_Problem to solve_
Would you output the entries below only from the line containing "coverages = 6.1" through the line containing "coverages = 1.1", exactly as they stand and with both ends included?

Start of Data for this task

First-principles data

clean TiN(100), MoOCl4 adsorbed on a full inhibitor layer of butanal (bound by butanal → C4H7O* + ½ H2; 5.6 per nm²), less one molecule per cell,, 1.78 nm² cell, gas at 10 Pa | transition-state theory on rev-vdW-DF2//r2SCAN+rVV10 (remark: not checked against measurements; its electronic state is in doubt; the adsorbed precursor is ionized, so this holds only at about one per cell; with estimated vibrations) | lg θeq for molecular adsorption at 400 °C, with no reactions considered -3.7
amorphous SiO2 with 4.1 OH per nm², MoO2Cl2 adsorbed on a full inhibitor layer of pyridine (bound by pyridine → pyridine*; 2.1 per nm²), 1.45 nm² cell, gas at 10 Pa | transition-state theory on rev-vdW-DF2//r2SCAN+rVV10 (remark: not checked against measurements; one patch of a glass that a learned potential made; the slab has a lower form; with estimated vibrations) | lg θeq for molecular adsorption at 400 °C, with no reactions considered -7.0
a-Al2O3 with a surface OH coverage of 7.2 per nm², H2 adsorbed on a full inhibitor layer of methanethiol (bound by MeSH + OH* → CH3S* + H2O; 4.5 per nm²), 1.11 nm² cell, gas at 10 Pa | transition-state theory on ωB97M-V//r2SCAN+rVV10 (remark: r2SCAN+rVV10 missed its lab check on layers' densities and losses; one patch of a glass that a learned potential made; the slab has a lower form) | lg θeq for molecular adsorption at 250 °C, with no reactions considered -7.4
clean W(110), HfCl4 adsorbed on a full inhibitor layer of butanoic acid (bound by nPrCOOH → C4H7O* + O* + ½ H2; 4.0 per nm²), 1.48 nm² cell, gas at 10 Pa | transition-state theory on r2SCAN+rVV10 (remark: not checked against measurements; with estimated vibrations) | lg θeq for molecular adsorption at 250 °C, with no reactions considered -1.6
a-Si3N4 with 4.3 NH2/nm² and 4.3 NH/nm², TiBr4 adsorbed, 1.16 nm² cell, gas at 10 Pa | transition-state theory on r2SCAN+rVV10 (remark: not checked against measurements; includes a surface proton's move; one patch of a glass that a learned potential made; the slab has a lower form) | lg θeq for molecular adsorption at 250 °C, with no reactions considered 0.0
a-HfO2 with a surface OH coverage of 6.7 per nm², aniline adsorbed, 1.19 nm² cell, gas at 10 Pa | transition-state theory on rev-vdW-DF2//r2SCAN+rVV10 (remark: not checked against measurements; one patch of a glass that a learned potential made) | lg θeq for molecular adsorption at 250 °C, with no reactions considered -3.7
bare Ru(0001), HfCl4 adsorbed on a full inhibitor layer of N,N-dimethylaniline (bound by PhNMe2 → C8H10N* + ½ H2; 1.9 per nm²), less one molecule per cell,, 1.57 nm² cell, gas at 10 Pa | transition-state theory on r2SCAN+rVV10 (remark: not checked against measurements; with estimated vibrations) | lg θeq for molecular adsorption at 250 °C, with no reactions considered 0.0
clean Mo(110), 1-octanethiol adsorbed, 1.54 nm² cell, gas at 10 Pa | transition-state theory on optB88-vdW//r2SCAN+rVV10 (remark: not checked against measurements) | lg θeq for molecular adsorption at 250 °C, with no reactions considered 0.0
clean Cu(111), bis(ethylcyclopentadienyl)ruthenium adsorbed on a full inhibitor layer of hexafluoroacetylacetone (enol) (bound by Hhfac → C5HO2F6* + ½ H2; 2.7 per nm²), less one molecule per cell,, 1.48 nm² cell, gas at 10 Pa | transition-state theory on r2SCAN+rVV10 (remark: not checked against measurements; the inhibitors move aside, over an unknown barrier; with estimated vibrations) | lg θeq for molecular adsorption at 250 °C, with no reactions considered -1.4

First-principles data

[harmonic transition-state theory on rev-vdW-DF2] the reaction Mo(N(CH3)2)2(NH3)* → Mo(N(CH3)2)2* + NH3* on Mo/N-terminated β-Mo2N(001) (remark: this method missed its lab check on barriers): log10 of the forward rate coefficient in s⁻¹ at 200 °C = 3.8, log10 of the forward rate coefficient in s⁻¹ at 300 °C = 5.9, log10 of the forward rate coefficient in s⁻¹ at 400 °C = 7.4
[harmonic transition-state theory on rev-vdW-DF2] detachment of (CH₃)₃CN from the Mo adatom of Mo((CH₃)₃CN)* on Mo(111), with (CH₃)₃CN remaining on the surface (remark: this method missed its lab check on barriers): log10 of the forward rate coefficient in s⁻¹ at 200 °C = 4.0, log10 of the forward rate coefficient in s⁻¹ at 300 °C = 5.5, log10 of the forward rate coefficient in s⁻¹ at 400 °C = 6.6, lg(k_rev/s⁻¹) at 300 °C, site-normalised, unit coverages = 7.5
[harmonic transition-state theory on r²SCAN+rVV10//rev-vdW-DF2] reaction of adsorbed Si₃H₈ with adsorbed I to form adsorbed SiH₃SiH₂SiH₂ and HI on the Si-terminated (210) surface of TiSi (lattice constants b < c < a) (remark: the same calculation in rev-vdW-DF2 missed its lab check on barriers; an adsorbate has partly split): lg(kf/s⁻¹) at 200 °C, site-normalised, unit coverages = 0.6, lg(kf/s⁻¹) at 300 °C, site-normalised, unit coverages = 2.7, lg(kf/s⁻¹) at 400 °C, site-normalised, unit coverages = 4.3, lg(k_rev/s⁻¹) at 300 °C, site-normalised, unit coverages = 9.7
[harmonic transition-state theory on rev-vdW-DF2] dissociation of Cl from adsorbed SiCl₃OC(CH₃)(CHC(CH₃)(O)), leaving SiCl₂OC(CH₃)(CHC(CH₃)(O))* with Cl* also adsorbed, on the Ni/Si-terminated (111) facet of NiSi (remark: this method missed its lab check on barriers; a lower, chelated state may have been missed; the saddle is mainly another motion than the bond's breaking): log10 of the forward rate coefficient in s⁻¹ at 200 °C = 2.6, log10 of the forward rate coefficient in s⁻¹ at 300 °C = 4.2, log10 of the forward rate coefficient in s⁻¹ at 400 °C = 5.4
[harmonic transition-state theory on RPBE//rev-vdW-DF2] cyclo[C(CH₃)CH₂CH₂CH₂CH₂]* + * → cyclo[C(CH₃)CH₂CH₂CH₂CH]* + H* over Rh(111): log10 of the forward rate coefficient in s⁻¹ at 200 °C = 11.5, log10 of the forward rate coefficient in s⁻¹ at 300 °C = 11.7, log10 of the forward rate coefficient in s⁻¹ at 400 °C = 11.9, lg(k_rev/s⁻¹) at 300 °C, site-normalised, unit coverages = 6.8
[harmonic transition-state theory on rev-vdW-DF2] CHNH₂* → NH₂* + CH* on Cu(111) (remark: this method missed its lab check on barriers): log10 of the forward rate coefficient in s⁻¹ at 200 °C = -1.5, log10 of the forward rate coefficient in s⁻¹ at 300 °C = 0.9, log10 of the forward rate coefficient in s⁻¹ at 400 °C = 2.5, lg(k_rev/s⁻¹) at 300 °C, site-normalised, unit coverages = 5.3
[harmonic transition-state theory on r²SCAN+rVV10//rev-vdW-DF2] Al(CH₃)₂ClF(ads) → Al(CH₃)ClF(ads) + CH₃(ads) on mixed-terminated (Al/Rh) RhAl(110) (remark: the same calculation in rev-vdW-DF2 missed its lab check on barriers; an earlier saddle may be higher): log10 of the forward rate coefficient in s⁻¹ at 200 °C = 10.3, log10 of the forward rate coefficient in s⁻¹ at 300 °C = 10.5, log10 of the forward rate coefficient in s⁻¹ at 400 °C = 10.6, lg(k_rev/s⁻¹) at 300 °C, site-normalised, unit coverages = 6.4
[harmonic transition-state theory on optB88-vdW//rev-vdW-DF2] reaction Ni(CH3CH(CH2)NC(CH3)NCH(CH3)CH3)(iPr-amd)* → Ni(iPr-amd)* + CH3CH(CH2)NC(CH3)NCH(CH3)CH3* on Al/Ni-terminated NiAl(110), iPr-amd: N,N'-diisopropylacetamidinate (remark: the same calculation in rev-vdW-DF2 missed its lab check on barriers): log10 of the forward rate coefficient in s⁻¹ at 200 °C = 9.8, log10 of the forward rate coefficient in s⁻¹ at 300 °C = 10.4, log10 of the forward rate coefficient in s⁻¹ at 400 °C = 10.8, lg(k_rev/s⁻¹) at 300 °C, site-normalised, unit coverages = 7.8
[harmonic transition-state theory on optB88-vdW//rev-vdW-DF2] TiSi₂(131) surface step CH₂OH(ad) → HCHO(ad) + H(ad) (Strukturbericht C54, Si/Ti-terminated, cell edges a < b < c) (remark: the same calculation in rev-vdW-DF2 missed its lab check on barriers): log10 of the forward rate coefficient in s⁻¹ at 200 °C = 8.4, log10 of the forward rate coefficient in s⁻¹ at 300 °C = 9.1, log10 of the forward rate coefficient in s⁻¹ at 400 °C = 9.6, lg(k_rev/s⁻¹) at 300 °C, site-normalised, unit coverages = 2.4
[harmonic transition-state theory on rev-vdW-DF2] SiHCH₃* → CH₃* + SiH* on the Si-terminated ZrSi₂(021) surface (c < a < b) (remark: this method missed its lab check on barriers): log10 of the forward rate coefficient in s⁻¹ at 200 °C = -2.9, log10 of the forward rate coefficient in s⁻¹ at 300 °C = -0.2, log10 of the forward rate coefficient in s⁻¹ at 400 °C = 1.7, lg(k_rev/s⁻¹) at 300 °C, site-normalised, unit coverages = -3.8
[harmonic transition-state theory on r²SCAN+rVV10//rev-vdW-DF2] the reaction SiCl3OCH3* → SiCl2OCH3* + Cl* on Si-terminated NbSi2(10-12) (remark: the same calculation in rev-vdW-DF2 missed its lab check on barriers; DFT didn't follow the whole path): log10 of the forward rate coefficient in s⁻¹ at 200 °C = 5.6, log10 of the forward rate coefficient in s⁻¹ at 300 °C = 6.5, log10 of the forward rate coefficient in s⁻¹ at 400 °C = 7.2, lg(k_rev/s⁻¹) at 300 °C, site-normalised, unit coverages = -5.7, base-10 logarithm of the reactive sticking coefficient at 300 °C = -6.4
[harmonic transition-state theory on r²SCAN+rVV10//rev-vdW-DF2] the reaction CNH2* → NH2* + C* on Al/Sc-terminated Al3Sc(111) (remark: the same calculation in rev-vdW-DF2 missed its lab check on barriers): log10 of the forward rate coefficient in s⁻¹ at 200 °C = 1.4, log10 of the forward rate coefficient in s⁻¹ at 300 °C = 3.6, log10 of the forward rate coefficient in s⁻¹ at 400 °C = 5.2
[harmonic transition-state theory on RPBE//rev-vdW-DF2] reaction Ru(CH2CHCH2)2(cod)* → Ru(CH2CHCH2)2* + cod* on Ru(0001), cod: 1,5-cyclooctadiene (remark: it probably has a faster way to split; only an estimate, as no saddle converged; the reactant is unbound in this method, so this means little): log10 of the forward rate coefficient in s⁻¹ at 200 °C = -2.8, log10 of the forward rate coefficient in s⁻¹ at 300 °C = 0.3, log10 of the forward rate coefficient in s⁻¹ at 400 °C = 2.4
[harmonic transition-state theory on rev-vdW-DF2] dissociation of adsorbed RhF₄ into adsorbed RhF₃ and an adsorbed F atom on Si-terminated MnP-type RhSi(011) (axes b < a < c) (remark: this method missed its lab check on barriers; the saddle is mainly another motion than the bond's breaking; further bonds break past the saddle): log10 of the forward rate coefficient in s⁻¹ at 200 °C = 11.9, log10 of the forward rate coefficient in s⁻¹ at 300 °C = 12.0, log10 of the forward rate coefficient in s⁻¹ at 400 °C = 12.1, lg(k_rev/s⁻¹) at 300 °C, site-normalised, unit coverages = 1.5
[harmonic transition-state theory on RPBE//rev-vdW-DF2] *WI₄ → *WI₃ + *I on t-WSi₂(112) (tetragonal phase, Si-terminated) (remark: the surface itself rearranges): log10 of the forward rate coefficient in s⁻¹ at 200 °C = 12.0, log10 of the forward rate coefficient in s⁻¹ at 300 °C = 12.1, log10 of the forward rate coefficient in s⁻¹ at 400 °C = 12.1, lg(k_rev/s⁻¹) at 300 °C, site-normalised, unit coverages = -6.1
[harmonic transition-state theory on optB88-vdW//rev-vdW-DF2] the reaction TiCpNCl3* → TiCpNCl2* + Cl* on N/Ti-terminated TiN(100) (remark: the same calculation in rev-vdW-DF2 missed its lab check on barriers): log10 of the forward rate coefficient in s⁻¹ at 200 °C = 8.5, log10 of the forward rate coefficient in s⁻¹ at 300 °C = 9.3, log10 of the forward rate coefficient in s⁻¹ at 400 °C = 9.9, lg(k_rev/s⁻¹) at 300 °C, site-normalised, unit coverages = 8.0
[harmonic transition-state theory on RPBE//rev-vdW-DF2] decomposition of chemisorbed or physisorbed AlClI to surface-bound AlCl and I on Al/Co-terminated CoAl(110) (remark: a bond is so stretched that an adsorbate may be little more than its pieces): log10 of the forward rate coefficient in s⁻¹ at 200 °C = 11.0, log10 of the forward rate coefficient in s⁻¹ at 300 °C = 11.3, log10 of the forward rate coefficient in s⁻¹ at 400 °C = 11.5
[harmonic transition-state theory on r²SCAN+rVV10//rev-vdW-DF2] surface decomposition of AlFI₂* to AlFI* + I* on the Al termination of Al₃Ti(110) (remark: the same calculation in rev-vdW-DF2 missed its lab check on barriers): log10 of the forward rate coefficient in s⁻¹ at 200 °C = 10.1, log10 of the forward rate coefficient in s⁻¹ at 300 °C = 10.5, log10 of the forward rate coefficient in s⁻¹ at 400 °C = 10.8, lg(k_rev/s⁻¹) at 300 °C, site-normalised, unit coverages = 12.0, base-10 logarithm of the reactive sticking coefficient at 300 °C = 0.0
[harmonic transition-state theory on rev-vdW-DF2] the reaction Ir(Me-amd)(CO)* → Ir(CO)* + Me-amd* on Al/Ir-terminated IrAl(110), Me-amd: N,N'-dimethylacetamidinate (remark: this method missed its lab check on barriers): log10 of the forward rate coefficient in s⁻¹ at 200 °C = 7.7, log10 of the forward rate coefficient in s⁻¹ at 300 °C = 8.6, log10 of the forward rate coefficient in s⁻¹ at 400 °C = 9.2, lg(k_rev/s⁻¹) at 300 °C, site-normalised, unit coverages = 11.9
[harmonic transition-state theory on rev-vdW-DF2] the reaction Ru(CH3C(CH)C(CH2)CH3)* → Ru* + CH3C(CH)C(CH2)CH3* on Ru/Si-terminated CsCl-type RuSi(110) (remark: this method missed its lab check on barriers; a much lower path may exist; an earlier saddle may be higher; only an estimate, as no saddle converged): log10 of the forward rate coefficient in s⁻¹ at 200 °C = -6.6, log10 of the forward rate coefficient in s⁻¹ at 300 °C = -3.3, log10 of the forward rate coefficient in s⁻¹ at 400 °C = -1.0, lg(k_rev/s⁻¹) at 300 °C, site-normalised, unit coverages = 6.1
[harmonic transition-state theory on r²SCAN+rVV10//rev-vdW-DF2] the reaction WO((CH3)3CN)* → W((CH3)3CN)* + O* on W(110) (remark: the same calculation in rev-vdW-DF2 missed its lab check on barriers; the saddle has no imaginary mode on a rigid slab; the barrier may be too low, as DFT didn't follow the whole path): log10 of the forward rate coefficient in s⁻¹ at 200 °C = 3.3, log10 of the forward rate coefficient in s⁻¹ at 300 °C = 4.8, log10 of the forward rate coefficient in s⁻¹ at 400 °C = 5.9
[harmonic transition-state theory on RPBE//rev-vdW-DF2] the reaction Pt(MeCp)* → Pt(cyclo[C(CH2)CHCHCHCH])* + H* on Si-terminated PtSi(011) (axes b < a < c): log10 of the forward rate coefficient in s⁻¹ at 200 °C = 6.9, log10 of the forward rate coefficient in s⁻¹ at 300 °C = 7.9, log10 of the forward rate coefficient in s⁻¹ at 400 °C = 8.5, lg(k_rev/s⁻¹) at 300 °C, site-normalised, unit coverages = 1.1
[harmonic transition-state theory on rev-vdW-DF2] the reaction CH3C(CH2)N* → CH3C(CH)N* + H* on Ni(111) (remark: this method missed its lab check on barriers): log10 of the forward rate coefficient in s⁻¹ at 200 °C = 8.9, log10 of the forward rate coefficient in s⁻¹ at 300 °C = 9.7, log10 of the forward rate coefficient in s⁻¹ at 400 °C = 10.2, lg(k_rev/s⁻¹) at 300 °C, site-normalised, unit coverages = 8.3
[harmonic transition-state theory on RPBE//rev-vdW-DF2] the reaction Al(N(CH3)2)3Cl* → Al(N(CH3)2)3* + Cl* on Al-terminated RuAl(100): log10 of the forward rate coefficient in s⁻¹ at 200 °C = 6.2, log10 of the forward rate coefficient in s⁻¹ at 300 °C = 7.4, log10 of the forward rate coefficient in s⁻¹ at 400 °C = 8.3, lg(k_rev/s⁻¹) at 300 °C, site-normalised, unit coverages = 3.5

End of Data for this task

_Written response_
[harmonic transition-state theory on rev-vdW-DF2] the reaction Ru(CH3C(CH)C(CH2)CH3)* → Ru* + CH3C(CH)C(CH2)CH3* on Ru/Si-terminated CsCl-type RuSi(110) (remark: this method missed its lab check on barriers; a much lower path may exist; an earlier saddle may be higher; only an estimate, as no saddle converged): log10 of the forward rate coefficient in s⁻¹ at 200 °C = -6.6, log10 of the forward rate coefficient in s⁻¹ at 300 °C = -3.3, log10 of the forward rate coefficient in s⁻¹ at 400 °C = -1.0, lg(k_rev/s⁻¹) at 300 °C, site-normalised, unit coverages = 6.1
[harmonic transition-state theory on r²SCAN+rVV10//rev-vdW-DF2] the reaction WO((CH3)3CN)* → W((CH3)3CN)* + O* on W(110) (remark: the same calculation in rev-vdW-DF2 missed its lab check on barriers; the saddle has no imaginary mode on a rigid slab; the barrier may be too low, as DFT didn't follow the whole path): log10 of the forward rate coefficient in s⁻¹ at 200 °C = 3.3, log10 of the forward rate coefficient in s⁻¹ at 300 °C = 4.8, log10 of the forward rate coefficient in s⁻¹ at 400 °C = 5.9
[harmonic transition-state theory on RPBE//rev-vdW-DF2] the reaction Pt(MeCp)* → Pt(cyclo[C(CH2)CHCHCHCH])* + H* on Si-terminated PtSi(011) (axes b < a < c): log10 of the forward rate coefficient in s⁻¹ at 200 °C = 6.9, log10 of the forward rate coefficient in s⁻¹ at 300 °C = 7.9, log10 of the forward rate coefficient in s⁻¹ at 400 °C = 8.5, lg(k_rev/s⁻¹) at 300 °C, site-normalised, unit coverages = 1.1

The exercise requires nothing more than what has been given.